## Work item
Show every line below where "PBEsol" can be found.

(Beginning of Given data)

Simulation summary

We ran hybrid DFT (HSE06) on the Hf₂CSe MAX phase(112̄0) surface (6.8 Å thin film) and found that its work function is 3.73 eV.

When the Ca₂Fe₂Ge₂N(010) surface in C2/m, No. 12 (7.9 Å thin film) is calculated with DFT (r2SCAN), the work function is 3.81 eV.

We ran hybrid DFT (HSE06) on the Pd₂NiF₈(100) surface in C2/m, No. 12 (13.4 Å thin film) (remark: not the ground state; doubtful) and found that its work function is 7.42 eV.

When a (001)-cut slab of MgPd₂As (thickness: approx. 8 Å, indexing: ordered cell, substitution: In for outermost Mg) is calculated with v2-sregTM, the work function is 4.66 eV.

We ran hybrid DFT (HSE06) on the CoCu₄Al₅(100) surface in C2/m, No. 12 (10.0 Å thin film) and found that its work function is 4.05 eV.

We ran hybrid DFT (HSE06) on the NbW₃Mo(010) surface in Fmm2, No. 42 (4.5 Å thin film) and found that its work function is 4.68 eV.

When the GdCoSi₃(100) surface in I4mm, No. 107 (8.1 Å thin film) is calculated with hybrid DFT (HSE06), the work function is 4.08 eV.

We ran v2-sregTM on the IrZn₂Ge(0001) surface in P6₃/mmc, No. 194 (16.4 Å thin film) and found that its work function is 3.89 eV.

When the RhCo₂Ni(112̄0) surface in P3m1, No. 156 (6.4 Å thin film) is calculated with DFT-PBEsol, the work function is 4.59 eV.

We ran r²SCAN+rVV10 on the (010) surface of Y4RhNi in C2/c (13.1 Å film) and found that its work function is 3.03 eV.

We ran DFT-PBEsol on the La₃Y₂(101̄1) surface in R3̄m, No. 166 (9.3 Å thin film) and found that its work function is 3.11 eV.

We ran hybrid DFT (HSE06) on a (100)-cut slab of YNi₂Sb₂ (thickness: approx. 9 Å, indexing: ordered cell, substitution: Cu for outermost Ni) and found that its work function is 4.32 eV.

We ran DFT (r2SCAN) on the (110) surface of Pt4Pd4Zn in I4/mmm (11.6 Å film) and found that its work function is 5.20 eV.

When the BaNbRhAs₂(100) surface in I4̄m2, No. 119 (10.2 Å thin film) is calculated with DFT (r2SCAN), the work function is 3.85 eV.

We ran DFT (r2SCAN) on an I-for-Te substitution (site 1 of 3) in a sheet of Ta₂Te₃ (substituted fraction x = 1/18) (remark: doubtful) and found that its work function is 4.42 eV.

We ran DFT (LDA) on a sheet of 2H-VS2 in P63/mmc (3 layers) (remark: doubtful) and found that its work function is 6.24 eV.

(End of Given data)

## Solution
When the RhCo₂Ni(112̄0) surface in P3m1, No. 156 (6.4 Å thin film) is calculated with DFT-PBEsol, the work function is 4.59 eV.
We ran DFT-PBEsol on the La₃Y₂(101̄1) surface in R3̄m, No. 166 (9.3 Å thin film) and found that its work function is 3.11 eV.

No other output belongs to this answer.